Task goal: In the records below, work out how many lines hold the word "constant". Report the number alone.

[Saved entries]
First-principles data

Formula, Space group, System, Theory, Remark, Result
hafnium oxide phosphate, Cmce, at a temperature of 300 K, r2SCAN meta-GGA, -, phonon frequency at 50% of cumulative κ_lat (grain size 100 nm) 77 cm^-1; phonon frequency at 90% of cumulative κ_lat (grain size 100 nm) 236 cm^-1
K2Hf2O5, Pnna, -, r2SCAN meta-GGA, -, one-dimensional rms displacement of K atoms at 0 K 0.063 Å; one-dimensional rms displacement of Hf atoms at 0 K 0.029 Å; one-dimensional rms displacement of O atoms at 0 K 0.057 Å
MgZnMoO4, Imma, -, HSE06 hybrid DFT, -, ion-clamped dielectric constant 4.50; refr. index 2.12; birefringence δ 0.361; reflectivity below the band gap 0.129; electronic polarizability 10.0 Å³ per formula unit
β-vanadyl sulfate, Pnma, -, r2SCAN+U, -, mean on-site force constant Φ_ii of V 477 N/m; mean on-site force constant Φ_ii of S 1214 N/m; mean on-site force constant Φ_ii of O 362 N/m
FeMo3S4, P-1, -, r2SCAN meta-GGA, -, vib. free energy (50 K) 46 meV/atom; vib. free energy (100 K) 44 meV/atom; vib. free energy (200 K) 32 meV/atom; vib. free energy (298 K) 11 meV/atom; vib. free energy (600 K) -94 meV/atom; vib. free energy (1000 K) -291 meV/atom
CaBe(PO4)F, P2_1/c, at a temperature of 600 K, r2SCAN meta-GGA, -, lattice thermal conductivity κ_L in the a direction 1.7 W/mK; LTC along the b-axis 2.7 W/mK; phonon thermal conductivity parallel to c 2.8 W/mK
PbZrO4, I4_1md, -, r2SCAN meta-GGA, -, ΔE_f -2.29 eV per atom
BaSr2O3, Immm, p-type conduction, HSE06 with spin–orbit coupling, -, Seebeck coefficient at 900 K and a carrier concentration of 1e+18 cm⁻³ 782 μV/K; Seebeck coefficient at 900 K and a carrier concentration of 1e+19 cm⁻³ 583 μV/K; Seebeck coefficient at 900 K and a carrier concentration of 1e+20 cm⁻³ 384 μV/K; Seebeck coefficient at 900 K and a carrier concentration of 1e+21 cm⁻³ 180 μV/K
HoPtAs, P63/mmc, -, r2SCAN meta-GGA, -, relative increase in electrical resistivity with temperature at 300 K 0.35 % per K; ρ(77 K) 9.4 μΩ-cm; 8 nm wire resistivity at 300 K along the best of three axes 51 μΩ-cm; 300 K current-weighted mean free path of conduction electrons 8.7 nm; τ_Drude (300 K) 11 fs; electronic thermal conductivity κ_e at 300 K estimated using the Wiedemann-Franz law 16 W/mK
BaVAs2O8, P2_1/c, at a temperature of 300 K, r2SCAN+U, -, κ_lat 1.1 W/mK; isotopically pure κ_ph 1.1 W/mK; κ_ph with boundary scattering for 100 nm grains 0.99 W/mK; thermal diffusivity of the lattice 0.51 mm²/s; volumetric heat capacity at constant volume 2.13 MJ/(m³ K); heat-capacity-weighted phonon–phonon linewidth in per cent of frequency 3.0
Mg2InCr3S8, R-3m, at a temperature of 300 K, r2SCAN meta-GGA, -, median phonon mean free path for heat conduction 130 nm; median group velocity of heat-carrying phonons 3.0 km s⁻¹; median relaxation time τ of the heat carriers 43 ps
Er3BeCrS7, P63, -, r2SCAN meta-GGA, -, linear strain along a (%) per 1% increase in volume 0.40; relative change in cell parameter c (%) for a relative volume change of 1% 0.20
Ba3Hf2O7, I4/mmm, at 300 K, r2SCAN meta-GGA, -, frequency at which the normalised accumulated lattice thermal conductivity reaches 50% 61 cm^-1; frequency at which the normalised accumulated lattice thermal conductivity reaches 90% 297 cm^-1
brannerite-type MgV2O6, C2/m, at 300 K, r2SCAN+rVV10, -, "median phonon group velocity (heat-carrying modes, κ_max direction) 2.9 km s⁻¹; median phonon lifetime (heat-carrying modes, κ_max direction) 2.6 ps"
Sc2Rh5SiB2, P4/mbm, p-type conduction, r2SCAN with spin–orbit coupling, "The undoped crystal's own electrons and holes change the coefficient by 10 μV/K or more up to 10²¹ per cm³ at 300 K, up to 10²¹ at 600 K and up to 10²¹ at 900 K, and the second set's often at heavier doping and lower temperature too. Those values, of which some even have their sign reversed, hang on the overlap, and on giving electrons and holes the same relaxation time. r2SCAN can close a real gap. HSE06 gives these bands no gap", Seebeck coefficient at 600 K and a carrier concentration of 1e+18 cm⁻³ -22 μV/K; Seebeck coefficient at 600 K and a carrier concentration of 1e+19 cm⁻³ -22 μV/K; Seebeck coefficient at 600 K and a carrier concentration of 1e+20 cm⁻³ -23 μV/K; Seebeck coefficient at 600 K and a carrier concentration of 1e+21 cm⁻³ -29 μV/K
C6H16O4SSn, P-1, holes, r2SCAN with spin–orbit coupling, "The holes are so heavy that they may hop rather than move in bands, which the calculation assumes", highest power factor normalised by the relaxation time at 300 K 4.7 ×10¹⁰ W/(m K² s); highest power factor normalised by the relaxation time at 600 K 5.8 ×10¹⁰ W/(m K² s); highest power factor normalised by the relaxation time at 900 K 5.9 ×10¹⁰ W/(m K² s)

Answer area: 3